THE PROBLEM:
From the first entry to the last, repeat the listing exactly.

SUPPLIED DATA:
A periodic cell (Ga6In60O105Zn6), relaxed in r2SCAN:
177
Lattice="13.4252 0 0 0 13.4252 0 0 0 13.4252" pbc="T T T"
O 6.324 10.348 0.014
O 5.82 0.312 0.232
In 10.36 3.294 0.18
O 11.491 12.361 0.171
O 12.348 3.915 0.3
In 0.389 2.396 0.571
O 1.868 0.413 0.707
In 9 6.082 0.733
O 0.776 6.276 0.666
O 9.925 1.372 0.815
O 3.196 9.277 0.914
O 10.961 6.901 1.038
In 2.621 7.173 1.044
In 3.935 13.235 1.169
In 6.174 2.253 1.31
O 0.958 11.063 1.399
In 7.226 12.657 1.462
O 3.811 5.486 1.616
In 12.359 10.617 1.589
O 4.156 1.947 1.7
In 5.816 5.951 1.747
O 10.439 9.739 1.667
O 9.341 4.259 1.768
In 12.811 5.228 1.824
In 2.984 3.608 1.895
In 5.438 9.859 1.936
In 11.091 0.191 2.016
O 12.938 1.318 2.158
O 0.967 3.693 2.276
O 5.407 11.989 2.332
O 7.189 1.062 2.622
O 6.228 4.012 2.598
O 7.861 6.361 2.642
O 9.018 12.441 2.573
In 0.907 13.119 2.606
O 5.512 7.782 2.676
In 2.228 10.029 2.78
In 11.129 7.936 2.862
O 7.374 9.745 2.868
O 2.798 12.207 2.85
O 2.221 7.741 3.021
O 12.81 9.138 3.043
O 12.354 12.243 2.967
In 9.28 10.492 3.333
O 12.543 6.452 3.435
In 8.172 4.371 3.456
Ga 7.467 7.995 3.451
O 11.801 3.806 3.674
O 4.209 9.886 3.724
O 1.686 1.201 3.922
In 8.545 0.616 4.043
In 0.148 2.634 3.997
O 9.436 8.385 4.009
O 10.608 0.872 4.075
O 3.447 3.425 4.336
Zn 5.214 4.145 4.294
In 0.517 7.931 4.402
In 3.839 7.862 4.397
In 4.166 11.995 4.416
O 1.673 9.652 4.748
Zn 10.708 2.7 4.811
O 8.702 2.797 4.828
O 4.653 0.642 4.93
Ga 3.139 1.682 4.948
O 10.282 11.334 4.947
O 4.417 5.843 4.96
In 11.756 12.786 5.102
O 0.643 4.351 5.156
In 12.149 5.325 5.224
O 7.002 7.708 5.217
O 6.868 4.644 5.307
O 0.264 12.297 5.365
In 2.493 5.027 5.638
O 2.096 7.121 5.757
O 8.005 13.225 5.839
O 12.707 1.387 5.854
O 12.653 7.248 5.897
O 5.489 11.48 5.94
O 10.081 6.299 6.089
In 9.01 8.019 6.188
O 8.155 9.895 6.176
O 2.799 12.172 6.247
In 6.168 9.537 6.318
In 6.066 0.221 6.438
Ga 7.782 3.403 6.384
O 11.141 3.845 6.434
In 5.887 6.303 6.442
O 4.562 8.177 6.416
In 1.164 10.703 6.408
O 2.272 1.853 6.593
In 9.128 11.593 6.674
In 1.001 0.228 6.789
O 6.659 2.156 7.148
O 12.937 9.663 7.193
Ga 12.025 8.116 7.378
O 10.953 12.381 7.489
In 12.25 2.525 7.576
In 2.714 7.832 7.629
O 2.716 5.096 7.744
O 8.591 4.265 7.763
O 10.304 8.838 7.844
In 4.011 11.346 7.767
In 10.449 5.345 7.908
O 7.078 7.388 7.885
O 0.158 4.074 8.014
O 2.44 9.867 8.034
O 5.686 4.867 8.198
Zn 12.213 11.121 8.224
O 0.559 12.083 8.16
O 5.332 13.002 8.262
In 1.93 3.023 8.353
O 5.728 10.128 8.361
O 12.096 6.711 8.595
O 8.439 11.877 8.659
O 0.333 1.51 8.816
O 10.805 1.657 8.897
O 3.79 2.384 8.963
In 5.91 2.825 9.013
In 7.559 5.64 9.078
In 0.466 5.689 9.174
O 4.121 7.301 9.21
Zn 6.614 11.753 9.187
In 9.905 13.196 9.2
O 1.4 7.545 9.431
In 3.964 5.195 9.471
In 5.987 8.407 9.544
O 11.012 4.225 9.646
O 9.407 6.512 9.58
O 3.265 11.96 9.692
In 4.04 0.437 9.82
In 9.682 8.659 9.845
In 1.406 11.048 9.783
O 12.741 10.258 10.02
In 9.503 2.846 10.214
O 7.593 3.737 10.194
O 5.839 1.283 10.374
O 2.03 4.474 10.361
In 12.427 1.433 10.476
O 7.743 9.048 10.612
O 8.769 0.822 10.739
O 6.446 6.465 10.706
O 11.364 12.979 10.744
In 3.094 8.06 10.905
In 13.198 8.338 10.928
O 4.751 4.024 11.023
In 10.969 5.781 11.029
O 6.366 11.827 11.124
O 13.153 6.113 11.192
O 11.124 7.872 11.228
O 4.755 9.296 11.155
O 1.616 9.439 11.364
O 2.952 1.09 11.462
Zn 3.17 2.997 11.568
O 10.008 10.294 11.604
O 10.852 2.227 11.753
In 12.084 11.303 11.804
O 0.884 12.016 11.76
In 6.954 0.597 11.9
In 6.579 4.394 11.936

TASK RESPONSE:
A periodic cell (Ga6In60O105Zn6), relaxed in r2SCAN:
177
Lattice="13.4252 0 0 0 13.4252 0 0 0 13.4252" pbc="T T T"
O 6.324 10.348 0.014
O 5.82 0.312 0.232
In 10.36 3.294 0.18
O 11.491 12.361 0.171
O 12.348 3.915 0.3
In 0.389 2.396 0.571
O 1.868 0.413 0.707
In 9 6.082 0.733
O 0.776 6.276 0.666
O 9.925 1.372 0.815
O 3.196 9.277 0.914
O 10.961 6.901 1.038
In 2.621 7.173 1.044
In 3.935 13.235 1.169
In 6.174 2.253 1.31
O 0.958 11.063 1.399
In 7.226 12.657 1.462
O 3.811 5.486 1.616
In 12.359 10.617 1.589
O 4.156 1.947 1.7
In 5.816 5.951 1.747
O 10.439 9.739 1.667
O 9.341 4.259 1.768
In 12.811 5.228 1.824
In 2.984 3.608 1.895
In 5.438 9.859 1.936
In 11.091 0.191 2.016
O 12.938 1.318 2.158
O 0.967 3.693 2.276
O 5.407 11.989 2.332
O 7.189 1.062 2.622
O 6.228 4.012 2.598
O 7.861 6.361 2.642
O 9.018 12.441 2.573
In 0.907 13.119 2.606
O 5.512 7.782 2.676
In 2.228 10.029 2.78
In 11.129 7.936 2.862
O 7.374 9.745 2.868
O 2.798 12.207 2.85
O 2.221 7.741 3.021
O 12.81 9.138 3.043
O 12.354 12.243 2.967
In 9.28 10.492 3.333
O 12.543 6.452 3.435
In 8.172 4.371 3.456
Ga 7.467 7.995 3.451
O 11.801 3.806 3.674
O 4.209 9.886 3.724
O 1.686 1.201 3.922
In 8.545 0.616 4.043
In 0.148 2.634 3.997
O 9.436 8.385 4.009
O 10.608 0.872 4.075
O 3.447 3.425 4.336
Zn 5.214 4.145 4.294
In 0.517 7.931 4.402
In 3.839 7.862 4.397
In 4.166 11.995 4.416
O 1.673 9.652 4.748
Zn 10.708 2.7 4.811
O 8.702 2.797 4.828
O 4.653 0.642 4.93
Ga 3.139 1.682 4.948
O 10.282 11.334 4.947
O 4.417 5.843 4.96
In 11.756 12.786 5.102
O 0.643 4.351 5.156
In 12.149 5.325 5.224
O 7.002 7.708 5.217
O 6.868 4.644 5.307
O 0.264 12.297 5.365
In 2.493 5.027 5.638
O 2.096 7.121 5.757
O 8.005 13.225 5.839
O 12.707 1.387 5.854
O 12.653 7.248 5.897
O 5.489 11.48 5.94
O 10.081 6.299 6.089
In 9.01 8.019 6.188
O 8.155 9.895 6.176
O 2.799 12.172 6.247
In 6.168 9.537 6.318
In 6.066 0.221 6.438
Ga 7.782 3.403 6.384
O 11.141 3.845 6.434
In 5.887 6.303 6.442
O 4.562 8.177 6.416
In 1.164 10.703 6.408
O 2.272 1.853 6.593
In 9.128 11.593 6.674
In 1.001 0.228 6.789
O 6.659 2.156 7.148
O 12.937 9.663 7.193
Ga 12.025 8.116 7.378
O 10.953 12.381 7.489
In 12.25 2.525 7.576
In 2.714 7.832 7.629
O 2.716 5.096 7.744
O 8.591 4.265 7.763
O 10.304 8.838 7.844
In 4.011 11.346 7.767
In 10.449 5.345 7.908
O 7.078 7.388 7.885
O 0.158 4.074 8.014
O 2.44 9.867 8.034
O 5.686 4.867 8.198
Zn 12.213 11.121 8.224
O 0.559 12.083 8.16
O 5.332 13.002 8.262
In 1.93 3.023 8.353
O 5.728 10.128 8.361
O 12.096 6.711 8.595
O 8.439 11.877 8.659
O 0.333 1.51 8.816
O 10.805 1.657 8.897
O 3.79 2.384 8.963
In 5.91 2.825 9.013
In 7.559 5.64 9.078
In 0.466 5.689 9.174
O 4.121 7.301 9.21
Zn 6.614 11.753 9.187
In 9.905 13.196 9.2
O 1.4 7.545 9.431
In 3.964 5.195 9.471
In 5.987 8.407 9.544
O 11.012 4.225 9.646
O 9.407 6.512 9.58
O 3.265 11.96 9.692
In 4.04 0.437 9.82
In 9.682 8.659 9.845
In 1.406 11.048 9.783
O 12.741 10.258 10.02
In 9.503 2.846 10.214
O 7.593 3.737 10.194
O 5.839 1.283 10.374
O 2.03 4.474 10.361
In 12.427 1.433 10.476
O 7.743 9.048 10.612
O 8.769 0.822 10.739
O 6.446 6.465 10.706
O 11.364 12.979 10.744
In 3.094 8.06 10.905
In 13.198 8.338 10.928
O 4.751 4.024 11.023
In 10.969 5.781 11.029
O 6.366 11.827 11.124
O 13.153 6.113 11.192
O 11.124 7.872 11.228
O 4.755 9.296 11.155
O 1.616 9.439 11.364
O 2.952 1.09 11.462
Zn 3.17 2.997 11.568
O 10.008 10.294 11.604
O 10.852 2.227 11.753
In 12.084 11.303 11.804
O 0.884 12.016 11.76
In 6.954 0.597 11.9
In 6.579 4.394 11.936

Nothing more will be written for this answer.